PROBLEM DESCRIPTION
When the line containing "1.003 GPa |" appears in the data below, begin copying there and stop only after the line containing "-6.572 GPa |".

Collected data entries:
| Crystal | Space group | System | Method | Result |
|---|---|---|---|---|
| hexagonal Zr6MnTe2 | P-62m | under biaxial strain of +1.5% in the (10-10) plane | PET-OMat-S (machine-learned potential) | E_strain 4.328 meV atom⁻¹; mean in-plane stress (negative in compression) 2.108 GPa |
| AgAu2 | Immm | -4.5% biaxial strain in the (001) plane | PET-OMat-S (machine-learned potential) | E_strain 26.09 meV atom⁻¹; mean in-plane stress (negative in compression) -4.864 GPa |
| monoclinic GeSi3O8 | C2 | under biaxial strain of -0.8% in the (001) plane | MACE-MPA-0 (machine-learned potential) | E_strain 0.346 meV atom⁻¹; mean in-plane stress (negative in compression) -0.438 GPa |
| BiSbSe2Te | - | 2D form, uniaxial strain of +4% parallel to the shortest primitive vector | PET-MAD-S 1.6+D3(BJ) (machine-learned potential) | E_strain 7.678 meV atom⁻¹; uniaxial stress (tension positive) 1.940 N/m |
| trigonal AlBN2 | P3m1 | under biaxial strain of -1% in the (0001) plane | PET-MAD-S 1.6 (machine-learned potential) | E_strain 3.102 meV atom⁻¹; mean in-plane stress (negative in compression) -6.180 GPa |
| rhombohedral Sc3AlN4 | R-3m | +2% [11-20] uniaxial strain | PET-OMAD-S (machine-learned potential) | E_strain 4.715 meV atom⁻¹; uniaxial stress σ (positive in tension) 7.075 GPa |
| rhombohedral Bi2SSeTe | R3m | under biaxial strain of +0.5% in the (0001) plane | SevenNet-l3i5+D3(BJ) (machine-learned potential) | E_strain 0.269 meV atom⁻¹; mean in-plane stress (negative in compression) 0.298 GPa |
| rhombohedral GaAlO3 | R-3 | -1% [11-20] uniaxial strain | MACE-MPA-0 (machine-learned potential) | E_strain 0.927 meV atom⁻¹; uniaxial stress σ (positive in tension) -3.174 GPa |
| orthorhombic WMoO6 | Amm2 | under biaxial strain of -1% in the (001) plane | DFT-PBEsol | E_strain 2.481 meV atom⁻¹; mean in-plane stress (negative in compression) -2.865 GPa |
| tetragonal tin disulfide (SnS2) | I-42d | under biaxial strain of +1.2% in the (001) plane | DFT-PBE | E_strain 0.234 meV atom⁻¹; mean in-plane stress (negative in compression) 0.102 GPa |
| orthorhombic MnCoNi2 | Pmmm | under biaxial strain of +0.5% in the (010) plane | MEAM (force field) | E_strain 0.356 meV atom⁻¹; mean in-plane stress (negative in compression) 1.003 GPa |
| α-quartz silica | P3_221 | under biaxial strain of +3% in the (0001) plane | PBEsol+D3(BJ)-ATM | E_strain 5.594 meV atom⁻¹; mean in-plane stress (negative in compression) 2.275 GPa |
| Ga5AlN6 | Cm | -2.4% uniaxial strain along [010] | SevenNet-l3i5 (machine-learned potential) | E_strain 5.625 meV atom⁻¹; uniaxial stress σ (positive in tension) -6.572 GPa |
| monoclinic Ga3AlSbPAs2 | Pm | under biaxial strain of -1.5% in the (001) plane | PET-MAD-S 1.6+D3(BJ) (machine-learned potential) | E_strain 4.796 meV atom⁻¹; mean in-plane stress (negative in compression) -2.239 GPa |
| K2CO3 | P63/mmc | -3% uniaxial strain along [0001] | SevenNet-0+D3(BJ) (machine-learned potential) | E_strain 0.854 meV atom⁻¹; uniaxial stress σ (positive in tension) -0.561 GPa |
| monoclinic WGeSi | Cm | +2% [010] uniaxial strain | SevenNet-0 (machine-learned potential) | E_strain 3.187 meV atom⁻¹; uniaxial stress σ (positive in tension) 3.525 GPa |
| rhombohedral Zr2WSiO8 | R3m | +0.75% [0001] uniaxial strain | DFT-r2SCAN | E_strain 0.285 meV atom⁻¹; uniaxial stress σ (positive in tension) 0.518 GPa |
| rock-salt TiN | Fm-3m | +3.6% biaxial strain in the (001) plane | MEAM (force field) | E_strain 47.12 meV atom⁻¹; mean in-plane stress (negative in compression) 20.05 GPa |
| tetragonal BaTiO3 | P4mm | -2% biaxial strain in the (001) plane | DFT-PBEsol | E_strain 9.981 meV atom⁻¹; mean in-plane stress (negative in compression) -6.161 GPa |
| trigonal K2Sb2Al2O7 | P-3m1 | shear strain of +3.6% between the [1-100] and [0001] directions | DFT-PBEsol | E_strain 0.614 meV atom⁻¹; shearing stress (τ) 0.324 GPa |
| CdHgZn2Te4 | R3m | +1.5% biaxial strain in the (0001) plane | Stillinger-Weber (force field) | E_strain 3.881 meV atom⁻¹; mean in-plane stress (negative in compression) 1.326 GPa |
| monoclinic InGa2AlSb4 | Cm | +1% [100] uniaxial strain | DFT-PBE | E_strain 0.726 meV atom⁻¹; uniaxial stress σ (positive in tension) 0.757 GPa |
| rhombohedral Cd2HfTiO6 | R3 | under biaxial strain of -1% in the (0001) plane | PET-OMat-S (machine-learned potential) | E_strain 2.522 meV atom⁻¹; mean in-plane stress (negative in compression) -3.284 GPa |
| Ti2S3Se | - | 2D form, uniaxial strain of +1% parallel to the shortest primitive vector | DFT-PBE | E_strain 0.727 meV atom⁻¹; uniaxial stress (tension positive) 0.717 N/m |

COMPLETED EXERCISE
| orthorhombic MnCoNi2 | Pmmm | under biaxial strain of +0.5% in the (010) plane | MEAM (force field) | E_strain 0.356 meV atom⁻¹; mean in-plane stress (negative in compression) 1.003 GPa |
| α-quartz silica | P3_221 | under biaxial strain of +3% in the (0001) plane | PBEsol+D3(BJ)-ATM | E_strain 5.594 meV atom⁻¹; mean in-plane stress (negative in compression) 2.275 GPa |
| Ga5AlN6 | Cm | -2.4% uniaxial strain along [010] | SevenNet-l3i5 (machine-learned potential) | E_strain 5.625 meV atom⁻¹; uniaxial stress σ (positive in tension) -6.572 GPa |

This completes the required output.